-- Task prompt --
Work through the data line by line, gathering every line that has the word "structures".

=== Records supplied ===

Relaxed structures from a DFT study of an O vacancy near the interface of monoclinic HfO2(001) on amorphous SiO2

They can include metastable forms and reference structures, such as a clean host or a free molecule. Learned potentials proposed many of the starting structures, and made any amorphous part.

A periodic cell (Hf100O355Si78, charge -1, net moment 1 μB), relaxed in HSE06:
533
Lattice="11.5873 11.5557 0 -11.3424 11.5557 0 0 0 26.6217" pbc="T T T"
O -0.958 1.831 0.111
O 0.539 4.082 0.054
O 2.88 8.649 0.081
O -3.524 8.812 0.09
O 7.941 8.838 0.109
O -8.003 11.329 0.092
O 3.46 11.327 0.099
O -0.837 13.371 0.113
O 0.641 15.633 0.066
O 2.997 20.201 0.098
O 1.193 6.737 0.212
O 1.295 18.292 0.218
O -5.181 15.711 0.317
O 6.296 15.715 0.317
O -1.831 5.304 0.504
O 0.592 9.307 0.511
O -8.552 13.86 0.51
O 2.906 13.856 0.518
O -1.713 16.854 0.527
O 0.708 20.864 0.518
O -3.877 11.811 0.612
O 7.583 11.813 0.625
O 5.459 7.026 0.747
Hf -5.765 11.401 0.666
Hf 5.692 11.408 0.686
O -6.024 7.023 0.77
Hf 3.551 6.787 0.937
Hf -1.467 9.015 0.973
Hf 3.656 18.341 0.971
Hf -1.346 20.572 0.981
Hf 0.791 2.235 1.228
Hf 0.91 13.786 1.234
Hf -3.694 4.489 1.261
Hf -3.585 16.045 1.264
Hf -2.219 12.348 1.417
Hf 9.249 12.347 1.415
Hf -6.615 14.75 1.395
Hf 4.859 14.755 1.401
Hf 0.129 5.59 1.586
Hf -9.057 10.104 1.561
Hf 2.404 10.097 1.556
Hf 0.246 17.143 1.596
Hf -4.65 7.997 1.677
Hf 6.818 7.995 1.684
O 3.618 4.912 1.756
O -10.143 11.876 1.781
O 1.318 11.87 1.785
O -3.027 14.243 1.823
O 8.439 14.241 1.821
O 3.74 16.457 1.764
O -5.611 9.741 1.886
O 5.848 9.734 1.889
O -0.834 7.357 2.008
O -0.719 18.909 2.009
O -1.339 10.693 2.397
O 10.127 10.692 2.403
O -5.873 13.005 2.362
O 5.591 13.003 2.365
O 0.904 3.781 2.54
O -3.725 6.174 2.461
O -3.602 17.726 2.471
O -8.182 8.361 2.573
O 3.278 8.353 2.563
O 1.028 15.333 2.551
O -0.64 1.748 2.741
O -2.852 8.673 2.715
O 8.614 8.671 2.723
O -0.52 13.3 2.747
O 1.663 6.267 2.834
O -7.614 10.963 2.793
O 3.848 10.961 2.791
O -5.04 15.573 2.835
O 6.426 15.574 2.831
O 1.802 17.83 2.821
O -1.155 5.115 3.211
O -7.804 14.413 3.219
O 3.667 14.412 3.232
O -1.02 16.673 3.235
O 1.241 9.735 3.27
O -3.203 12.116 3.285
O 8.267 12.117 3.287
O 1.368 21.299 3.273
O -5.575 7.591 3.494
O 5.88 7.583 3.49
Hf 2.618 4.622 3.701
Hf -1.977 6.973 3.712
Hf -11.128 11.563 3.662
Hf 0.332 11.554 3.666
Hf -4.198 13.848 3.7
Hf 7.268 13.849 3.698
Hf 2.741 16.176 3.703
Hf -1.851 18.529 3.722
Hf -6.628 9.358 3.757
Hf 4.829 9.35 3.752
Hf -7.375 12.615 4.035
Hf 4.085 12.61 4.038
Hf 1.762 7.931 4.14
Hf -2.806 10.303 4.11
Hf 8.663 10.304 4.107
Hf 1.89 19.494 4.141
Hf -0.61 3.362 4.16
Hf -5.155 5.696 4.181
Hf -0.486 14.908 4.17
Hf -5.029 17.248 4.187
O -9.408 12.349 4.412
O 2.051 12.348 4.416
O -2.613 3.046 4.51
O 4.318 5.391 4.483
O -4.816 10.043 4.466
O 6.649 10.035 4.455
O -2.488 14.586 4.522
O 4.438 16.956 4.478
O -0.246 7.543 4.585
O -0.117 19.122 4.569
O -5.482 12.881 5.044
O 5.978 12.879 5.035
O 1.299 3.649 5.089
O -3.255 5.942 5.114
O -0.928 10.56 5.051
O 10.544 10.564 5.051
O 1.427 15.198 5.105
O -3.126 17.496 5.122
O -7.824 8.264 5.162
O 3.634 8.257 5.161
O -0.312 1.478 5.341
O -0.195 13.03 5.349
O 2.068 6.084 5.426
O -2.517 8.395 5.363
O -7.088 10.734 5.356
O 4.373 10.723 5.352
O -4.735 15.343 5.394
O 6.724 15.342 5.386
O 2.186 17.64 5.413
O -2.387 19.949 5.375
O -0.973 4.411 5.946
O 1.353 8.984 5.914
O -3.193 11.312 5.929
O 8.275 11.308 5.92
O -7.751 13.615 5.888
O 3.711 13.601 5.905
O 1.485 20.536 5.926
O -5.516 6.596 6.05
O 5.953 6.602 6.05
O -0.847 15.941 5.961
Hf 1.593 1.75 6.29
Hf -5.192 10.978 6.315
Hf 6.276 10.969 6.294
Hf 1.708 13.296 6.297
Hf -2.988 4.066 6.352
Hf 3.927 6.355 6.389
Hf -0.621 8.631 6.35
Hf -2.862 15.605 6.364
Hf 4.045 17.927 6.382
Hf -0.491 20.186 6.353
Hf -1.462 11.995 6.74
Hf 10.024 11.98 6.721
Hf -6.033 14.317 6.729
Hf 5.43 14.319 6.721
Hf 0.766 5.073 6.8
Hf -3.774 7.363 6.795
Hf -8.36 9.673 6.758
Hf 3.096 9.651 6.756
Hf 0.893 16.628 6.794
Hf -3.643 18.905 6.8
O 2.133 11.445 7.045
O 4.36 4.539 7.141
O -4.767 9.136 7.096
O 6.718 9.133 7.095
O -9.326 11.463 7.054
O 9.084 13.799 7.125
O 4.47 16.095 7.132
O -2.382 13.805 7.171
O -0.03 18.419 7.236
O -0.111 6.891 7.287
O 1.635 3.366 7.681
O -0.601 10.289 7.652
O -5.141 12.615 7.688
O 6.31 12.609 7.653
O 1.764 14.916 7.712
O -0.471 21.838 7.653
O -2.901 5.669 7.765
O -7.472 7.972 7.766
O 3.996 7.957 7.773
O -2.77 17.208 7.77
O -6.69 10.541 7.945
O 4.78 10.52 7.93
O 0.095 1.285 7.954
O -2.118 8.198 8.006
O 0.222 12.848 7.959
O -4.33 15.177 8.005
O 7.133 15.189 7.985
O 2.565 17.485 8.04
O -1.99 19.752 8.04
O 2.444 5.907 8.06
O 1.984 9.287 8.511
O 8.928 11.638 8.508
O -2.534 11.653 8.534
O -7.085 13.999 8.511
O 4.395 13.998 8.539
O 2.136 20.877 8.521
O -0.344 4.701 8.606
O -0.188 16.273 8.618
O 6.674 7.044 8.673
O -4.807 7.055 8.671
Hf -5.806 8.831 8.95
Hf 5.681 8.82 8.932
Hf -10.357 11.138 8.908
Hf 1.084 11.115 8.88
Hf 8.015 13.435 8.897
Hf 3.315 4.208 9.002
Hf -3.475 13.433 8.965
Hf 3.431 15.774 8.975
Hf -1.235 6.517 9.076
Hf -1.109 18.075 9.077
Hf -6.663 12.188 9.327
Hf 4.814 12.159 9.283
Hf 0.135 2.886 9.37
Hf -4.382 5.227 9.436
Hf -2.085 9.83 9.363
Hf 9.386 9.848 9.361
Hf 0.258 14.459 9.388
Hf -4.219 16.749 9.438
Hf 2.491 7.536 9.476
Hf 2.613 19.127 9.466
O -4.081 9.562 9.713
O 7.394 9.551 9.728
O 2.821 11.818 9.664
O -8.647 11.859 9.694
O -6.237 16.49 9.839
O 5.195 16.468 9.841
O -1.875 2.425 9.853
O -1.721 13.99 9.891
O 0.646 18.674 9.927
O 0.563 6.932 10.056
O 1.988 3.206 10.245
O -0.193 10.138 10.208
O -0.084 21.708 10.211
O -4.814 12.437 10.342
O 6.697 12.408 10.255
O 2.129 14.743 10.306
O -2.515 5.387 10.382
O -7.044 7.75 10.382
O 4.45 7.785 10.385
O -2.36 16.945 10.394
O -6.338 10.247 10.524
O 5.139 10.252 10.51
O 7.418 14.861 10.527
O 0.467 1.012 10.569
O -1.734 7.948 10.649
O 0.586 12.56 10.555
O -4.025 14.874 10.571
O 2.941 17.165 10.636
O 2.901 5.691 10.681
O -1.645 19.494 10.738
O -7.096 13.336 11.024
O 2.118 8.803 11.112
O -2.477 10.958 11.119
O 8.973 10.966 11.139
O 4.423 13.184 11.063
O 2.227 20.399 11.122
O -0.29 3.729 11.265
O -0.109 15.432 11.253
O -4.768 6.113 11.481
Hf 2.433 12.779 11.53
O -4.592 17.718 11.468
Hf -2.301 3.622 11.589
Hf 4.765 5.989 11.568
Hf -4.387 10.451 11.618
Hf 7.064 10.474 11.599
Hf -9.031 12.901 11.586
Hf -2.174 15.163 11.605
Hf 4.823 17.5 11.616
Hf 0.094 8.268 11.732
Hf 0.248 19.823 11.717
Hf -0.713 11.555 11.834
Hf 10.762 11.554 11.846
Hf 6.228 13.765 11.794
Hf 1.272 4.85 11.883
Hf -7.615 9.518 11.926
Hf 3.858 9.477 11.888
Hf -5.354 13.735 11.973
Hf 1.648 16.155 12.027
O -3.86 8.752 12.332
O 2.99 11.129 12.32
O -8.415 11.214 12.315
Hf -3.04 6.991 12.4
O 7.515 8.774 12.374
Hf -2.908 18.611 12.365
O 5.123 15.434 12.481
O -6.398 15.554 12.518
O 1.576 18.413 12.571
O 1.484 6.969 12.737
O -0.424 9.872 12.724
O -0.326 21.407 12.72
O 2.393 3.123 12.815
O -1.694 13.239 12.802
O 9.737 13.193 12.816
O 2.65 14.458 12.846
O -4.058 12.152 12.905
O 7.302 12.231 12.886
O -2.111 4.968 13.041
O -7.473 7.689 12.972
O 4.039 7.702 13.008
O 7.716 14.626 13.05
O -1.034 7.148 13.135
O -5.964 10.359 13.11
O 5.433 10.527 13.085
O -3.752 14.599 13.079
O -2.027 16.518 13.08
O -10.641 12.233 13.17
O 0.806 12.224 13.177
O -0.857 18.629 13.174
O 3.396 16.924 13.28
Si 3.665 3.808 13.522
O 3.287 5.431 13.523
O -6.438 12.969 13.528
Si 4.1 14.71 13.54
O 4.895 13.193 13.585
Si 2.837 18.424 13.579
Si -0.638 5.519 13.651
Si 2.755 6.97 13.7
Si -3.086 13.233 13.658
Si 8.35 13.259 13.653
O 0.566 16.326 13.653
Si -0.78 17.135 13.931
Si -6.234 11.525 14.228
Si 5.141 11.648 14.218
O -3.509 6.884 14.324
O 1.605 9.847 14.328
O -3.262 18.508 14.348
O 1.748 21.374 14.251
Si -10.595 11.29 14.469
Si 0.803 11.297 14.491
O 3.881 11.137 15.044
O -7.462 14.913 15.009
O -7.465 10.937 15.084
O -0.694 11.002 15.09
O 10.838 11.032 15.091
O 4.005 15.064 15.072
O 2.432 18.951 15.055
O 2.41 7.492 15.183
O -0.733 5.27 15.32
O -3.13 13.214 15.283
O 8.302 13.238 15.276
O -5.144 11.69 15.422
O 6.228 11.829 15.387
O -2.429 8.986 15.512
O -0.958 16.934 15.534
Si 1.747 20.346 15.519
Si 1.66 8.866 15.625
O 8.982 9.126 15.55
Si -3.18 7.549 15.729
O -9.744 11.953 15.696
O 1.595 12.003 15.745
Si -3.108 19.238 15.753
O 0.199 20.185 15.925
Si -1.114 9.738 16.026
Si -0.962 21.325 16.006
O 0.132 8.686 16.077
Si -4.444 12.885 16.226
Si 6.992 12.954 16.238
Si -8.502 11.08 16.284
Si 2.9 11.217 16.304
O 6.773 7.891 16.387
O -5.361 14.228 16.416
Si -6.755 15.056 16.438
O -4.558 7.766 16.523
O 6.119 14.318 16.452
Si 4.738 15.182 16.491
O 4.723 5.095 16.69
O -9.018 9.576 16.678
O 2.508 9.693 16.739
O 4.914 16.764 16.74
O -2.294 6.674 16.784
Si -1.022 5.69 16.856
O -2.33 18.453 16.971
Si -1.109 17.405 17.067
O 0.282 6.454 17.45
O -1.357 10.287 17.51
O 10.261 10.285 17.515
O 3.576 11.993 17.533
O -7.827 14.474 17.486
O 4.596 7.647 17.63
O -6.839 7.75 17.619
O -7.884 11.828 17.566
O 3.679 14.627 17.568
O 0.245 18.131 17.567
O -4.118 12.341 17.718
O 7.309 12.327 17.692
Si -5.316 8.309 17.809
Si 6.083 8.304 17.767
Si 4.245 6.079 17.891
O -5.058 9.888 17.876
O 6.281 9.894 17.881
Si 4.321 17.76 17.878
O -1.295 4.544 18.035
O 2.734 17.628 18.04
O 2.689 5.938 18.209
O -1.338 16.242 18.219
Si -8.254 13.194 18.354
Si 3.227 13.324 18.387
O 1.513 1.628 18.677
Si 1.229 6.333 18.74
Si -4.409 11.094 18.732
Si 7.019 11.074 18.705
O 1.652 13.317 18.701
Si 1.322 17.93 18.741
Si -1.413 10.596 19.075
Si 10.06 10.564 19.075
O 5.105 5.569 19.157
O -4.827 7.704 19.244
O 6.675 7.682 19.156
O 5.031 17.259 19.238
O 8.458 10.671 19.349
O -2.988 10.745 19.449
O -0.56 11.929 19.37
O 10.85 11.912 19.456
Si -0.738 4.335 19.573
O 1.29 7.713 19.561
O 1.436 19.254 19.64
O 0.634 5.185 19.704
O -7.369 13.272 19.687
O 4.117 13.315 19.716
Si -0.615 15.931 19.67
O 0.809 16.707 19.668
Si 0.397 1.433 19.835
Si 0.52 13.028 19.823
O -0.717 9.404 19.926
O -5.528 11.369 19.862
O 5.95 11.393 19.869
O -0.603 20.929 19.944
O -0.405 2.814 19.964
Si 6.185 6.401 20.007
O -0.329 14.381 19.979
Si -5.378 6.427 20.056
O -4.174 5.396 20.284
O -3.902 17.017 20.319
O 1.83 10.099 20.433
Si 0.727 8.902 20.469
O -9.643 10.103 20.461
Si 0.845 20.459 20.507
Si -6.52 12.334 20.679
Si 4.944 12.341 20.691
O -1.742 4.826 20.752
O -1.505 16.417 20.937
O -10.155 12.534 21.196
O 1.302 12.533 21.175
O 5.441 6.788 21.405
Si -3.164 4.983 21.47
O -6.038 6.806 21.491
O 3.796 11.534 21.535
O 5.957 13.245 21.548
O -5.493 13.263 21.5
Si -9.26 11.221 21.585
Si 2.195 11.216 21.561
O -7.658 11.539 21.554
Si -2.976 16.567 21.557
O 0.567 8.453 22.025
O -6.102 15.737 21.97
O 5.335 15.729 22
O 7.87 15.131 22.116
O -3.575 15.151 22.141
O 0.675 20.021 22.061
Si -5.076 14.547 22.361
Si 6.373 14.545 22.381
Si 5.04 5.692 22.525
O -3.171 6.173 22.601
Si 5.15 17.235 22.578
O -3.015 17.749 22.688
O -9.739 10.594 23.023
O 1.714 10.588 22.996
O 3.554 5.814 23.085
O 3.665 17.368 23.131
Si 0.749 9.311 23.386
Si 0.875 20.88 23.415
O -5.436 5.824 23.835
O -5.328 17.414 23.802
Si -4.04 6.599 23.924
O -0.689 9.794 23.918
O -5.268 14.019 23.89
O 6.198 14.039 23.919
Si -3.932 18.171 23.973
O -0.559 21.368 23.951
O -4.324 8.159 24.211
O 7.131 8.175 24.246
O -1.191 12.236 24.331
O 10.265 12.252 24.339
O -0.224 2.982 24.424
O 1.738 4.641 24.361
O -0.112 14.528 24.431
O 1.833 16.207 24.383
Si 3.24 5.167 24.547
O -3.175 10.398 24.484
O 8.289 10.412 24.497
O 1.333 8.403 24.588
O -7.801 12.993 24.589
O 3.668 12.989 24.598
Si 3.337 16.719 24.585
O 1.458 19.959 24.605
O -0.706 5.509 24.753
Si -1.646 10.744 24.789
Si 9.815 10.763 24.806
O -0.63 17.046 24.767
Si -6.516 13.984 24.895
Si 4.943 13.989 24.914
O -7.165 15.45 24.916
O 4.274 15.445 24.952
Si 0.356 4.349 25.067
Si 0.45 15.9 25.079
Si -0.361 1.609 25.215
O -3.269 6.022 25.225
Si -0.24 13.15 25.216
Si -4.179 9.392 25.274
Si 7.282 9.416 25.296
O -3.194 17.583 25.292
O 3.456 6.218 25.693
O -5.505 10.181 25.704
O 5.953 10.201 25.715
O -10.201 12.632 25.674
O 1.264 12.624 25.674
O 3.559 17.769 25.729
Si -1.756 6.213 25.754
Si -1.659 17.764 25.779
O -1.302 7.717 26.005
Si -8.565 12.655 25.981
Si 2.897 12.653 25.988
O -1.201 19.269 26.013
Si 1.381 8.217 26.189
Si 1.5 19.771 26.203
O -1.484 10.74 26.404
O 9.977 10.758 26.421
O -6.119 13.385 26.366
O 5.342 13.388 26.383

===

-- Result below --
Relaxed structures from a DFT study of an O vacancy near the interface of monoclinic HfO2(001) on amorphous SiO2
They can include metastable forms and reference structures, such as a clean host or a free molecule. Learned potentials proposed many of the starting structures, and made any amorphous part.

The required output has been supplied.